_GOAL OF THE EXERCISE:_
Search the data below for the string "charge". Extract every line that contains it.

• • • • •

Relaxed point defects in MgGeN2 (Pna21)

Each is one defect in a periodic cell, named by the atoms that it adds and removes. Nearby atoms may have rearranged, and its site needn't be the most stable one. Unless it was free, the lattice is the bulk crystal's, which may come from another functional.

Mg in place of one N atom (Ge16Mg17N31, charge +1), loosely relaxed in r2SCAN:
64
Lattice="-5.4975 -6.6068 5.1707 5.4975 -6.6068 5.1707 -5.4975 6.6068 5.1707" pbc="T T T"
N -2.213 2.363 2.113
Mg -0.48 -0.836 2.644
N -0.376 -4.027 4.486
N -3.166 0.691 4.512
N -3.326 -2.378 4.672
N -0.579 -0.93 4.758
Mg 0.424 -5.824 5.071
Mg -2.333 -4.139 5.106
Mg -5.129 0.84 5.141
Mg -5.115 -5.754 5.153
Mg 3.206 -4.096 5.191
Ge 0.361 -2.49 5.214
Ge -5.224 -2.253 5.203
Ge -2.4 -0.863 5.214
Mg -2.359 2.457 5.2
Ge -5.109 4.143 5.204
N -2.454 -7.32 7.021
N 3.085 -7.347 7.112
N 0.218 -2.6 7.109
N -2.473 -0.85 7.135
N -5.187 4.015 7.06
N -5.019 -5.727 7.244
N 0.58 -5.72 7.158
Mg -3.79 -2.619 7.24
N -4.983 0.919 7.249
N -2.261 -4.194 7.251
N -2.243 2.319 7.276
N -7.713 2.361 7.279
Mg -0.37 -0.634 7.526
Mg -0.509 -7.417 7.634
Ge -0.385 -4.285 7.693
Mg -6.039 -0.842 7.658
Mg -3.232 -9.106 7.752
Mg 2.236 -9.105 7.781
Ge -3.23 -5.789 7.753
Ge 2.364 -5.776 7.809
Ge -3.184 0.789 7.81
Ge -5.92 2.465 7.788
Ge -5.874 -4.082 7.884
Mg -1.702 -2.408 8.515
N -0.694 -7.401 9.632
N -3.19 -5.879 9.616
N -0.487 -3.96 9.584
N -8.645 0.69 9.646
N -0.365 -10.53 9.66
N -0.647 -0.988 9.712
N -3.115 0.737 9.677
N -3.355 -8.979 9.845
N -5.947 -4.08 9.79
N -8.841 -2.389 9.816
N -3.321 -2.365 9.78
N -6.084 -0.98 9.756
Ge -2.422 -7.411 10.305
Mg -5.081 -5.775 10.319
Ge -5.143 -2.517 10.343
Ge -7.882 -0.856 10.334
Mg -2.413 -4.197 10.417
Ge -2.421 -0.787 10.439
N -2.481 -7.337 12.193
N -5.173 -2.554 12.209
N -4.924 -5.555 12.389
Mg -3.259 -9.122 12.904
Ge -3.168 -5.774 12.961
Ge -5.932 -4.072 12.968

Mg in place of one N atom (Ge16Mg17N31, charge +3), loosely relaxed in r2SCAN:
64
Lattice="-5.4975 -6.6068 5.1707 5.4975 -6.6068 5.1707 -5.4975 6.6068 5.1707" pbc="T T T"
Mg -0.167 -0.449 1.984
N -2.117 2.327 2.07
Mg -1.363 -2.198 3.349
N -0.355 -3.889 4.426
N -3.052 0.782 4.513
N -3.196 -2.281 4.552
N -0.501 -0.894 4.653
Ge -5.024 -2.395 5.145
Mg -4.995 0.852 5.126
Mg -2.249 2.543 5.149
Mg 0.466 -5.717 5.156
Mg -2.281 -4.091 5.226
Mg 3.267 -4.081 5.174
Ge 0.519 -2.416 5.247
Ge -5.032 4.149 5.208
Ge -2.315 -0.72 5.274
N -5.077 -2.576 7.021
N 3.204 -7.346 7.146
N -2.517 -7.246 7.052
N 0.408 -2.573 7.095
N -2.35 -0.704 7.124
N -5.185 4.076 7.102
N -4.889 0.89 7.218
N -2.247 2.38 7.239
N 0.596 -5.644 7.251
N -2.17 -4.181 7.282
N -7.641 2.488 7.265
Mg 2.008 -9.074 7.497
Mg -0.535 -7.324 7.737
Mg -5.939 -0.818 7.713
Ge -5.789 2.383 7.715
Mg -3.207 -9.06 7.772
Ge 2.393 -5.773 7.824
Ge -3.159 -5.675 7.818
Ge -5.81 -4.122 7.759
Ge -0.349 -4.114 7.802
Mg -3.177 -2.449 7.806
Mg -0.416 -0.832 7.776
Ge -3.112 0.84 7.818
N -0.327 -10.508 9.607
N -5.789 -3.996 9.62
N -8.505 0.792 9.627
N -3.079 -5.839 9.673
N -0.311 -3.97 9.667
N -3.061 0.757 9.688
Mg 0.515 -12.291 9.766
N -0.501 -7.481 9.814
N -8.757 -2.317 9.83
N -6.046 -0.861 9.793
N -3.221 -8.936 9.852
N -3.284 -2.315 9.914
N -0.473 -0.841 9.996
Mg -2.249 -4.07 10.321
Ge -5.132 -2.399 10.3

• • • • •

_EXERCISE ANSWER:_
Mg in place of one N atom (Ge16Mg17N31, charge +1), loosely relaxed in r2SCAN:
Mg in place of one N atom (Ge16Mg17N31, charge +3), loosely relaxed in r2SCAN:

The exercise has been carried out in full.